[Problem details] When you reach the line containing "TASK predicts that" in the entries below, start writing out each line exactly, and stop after the line containing "LAK gives Ni2Ga3".

━━ Entries supplied ━━

HSE06 predicts that LiRuGa2 (Fm-3m) (remark: not checked against measurements) has a spin-summed Fermi surface area of 35.1 Å⁻², a Fermi velocity averaged over the Fermi surface of 9.29 ×10⁵ m/s and a N(EF) of 0.337 states/(eV atom).

r²SCAN predicts that L12 ScRh3 (remark: not checked against measurements) has a spin-summed Fermi surface area of 40.9 Å⁻², a Fermi velocity averaged over the Fermi surface of 5.47 ×10⁵ m/s and a N(EF) of 0.900 states/(eV atom).

PBEsol gives L12-ordered CuAu3 (remark: not checked against measurements) a spin-summed Fermi surface area of 28.0 Å⁻², a Fermi velocity averaged over the Fermi surface of 10.7 ×10⁵ m/s and a N(EF) of 0.301 states/(eV atom).

LAK predicts that Cu3Au-type HfIr3 (remark: not checked against measurements) has a spin-summed Fermi surface area of 34.5 Å⁻², a Fermi velocity averaged over the Fermi surface of 6.25 ×10⁵ m/s and a N(EF) of 0.629 states/(eV atom).

TASK predicts that Cu (remark: not checked against measurements) has a spin-summed Fermi surface area of 46.5 Å⁻², a Fermi velocity averaged over the Fermi surface of 12.2 ×10⁵ m/s and a N(EF) of 0.268 states/(eV atom).

PBEsol predicts that MgNiGe (Pnma) (remark: not checked against measurements) has a spin-summed Fermi surface area of 21.7 Å⁻², a Fermi velocity averaged over the Fermi surface of 6.00 ×10⁵ m/s and a N(EF) of 0.384 states/(eV atom).

LAK gives Ni2Ga3 (P-3m1) (remark: not checked against measurements) a spin-summed Fermi surface area of 21.8 Å⁻², a Fermi velocity averaged over the Fermi surface of 8.48 ×10⁵ m/s and a N(EF) of 0.243 states/(eV atom).

LAK predicts that W2CoB2 (Immm) (remark: not checked against measurements) has a spin-summed Fermi surface area of 29.4 Å⁻², a Fermi velocity averaged over the Fermi surface of 4.36 ×10⁵ m/s and a N(EF) of 0.484 states/(eV atom).

PBEsol gives Pd2In3 (P-3m1) (remark: not checked against measurements) a spin-summed Fermi surface area of 21.0 Å⁻², a Fermi velocity averaged over the Fermi surface of 9.59 ×10⁵ m/s and a N(EF) of 0.283 states/(eV atom).

HSE06 gives γ-TiCu (P4/nmm) (remark: not checked against measurements) a spin-summed Fermi surface area of 24.4 Å⁻², a Fermi velocity averaged over the Fermi surface of 5.36 ×10⁵ m/s and a N(EF) of 0.423 states/(eV atom).

r2SCAN + SOC gives LuNiC2 (Amm2) (remark: not checked against measurements; the lattice has imaginary phonons at 295 K in one or more functionals) a spin-summed Fermi surface area of 14.5 Å⁻², a Fermi velocity averaged over the Fermi surface of 4.95 ×10⁵ m/s and a N(EF) of 0.221 states/(eV atom).

PBEsol gives LuCd2 (P6/mmm) (remark: not checked against measurements; the lattice has imaginary phonons at 295 K in one or more functionals) a spin-summed Fermi surface area of 29.2 Å⁻², a Fermi velocity averaged over the Fermi surface of 7.55 ×10⁵ m/s and a N(EF) of 0.580 states/(eV atom).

━━━

[Answer]
TASK predicts that Cu (remark: not checked against measurements) has a spin-summed Fermi surface area of 46.5 Å⁻², a Fermi velocity averaged over the Fermi surface of 12.2 ×10⁵ m/s and a N(EF) of 0.268 states/(eV atom).

PBEsol predicts that MgNiGe (Pnma) (remark: not checked against measurements) has a spin-summed Fermi surface area of 21.7 Å⁻², a Fermi velocity averaged over the Fermi surface of 6.00 ×10⁵ m/s and a N(EF) of 0.384 states/(eV atom).

LAK gives Ni2Ga3 (P-3m1) (remark: not checked against measurements) a spin-summed Fermi surface area of 21.8 Å⁻², a Fermi velocity averaged over the Fermi surface of 8.48 ×10⁵ m/s and a N(EF) of 0.243 states/(eV atom).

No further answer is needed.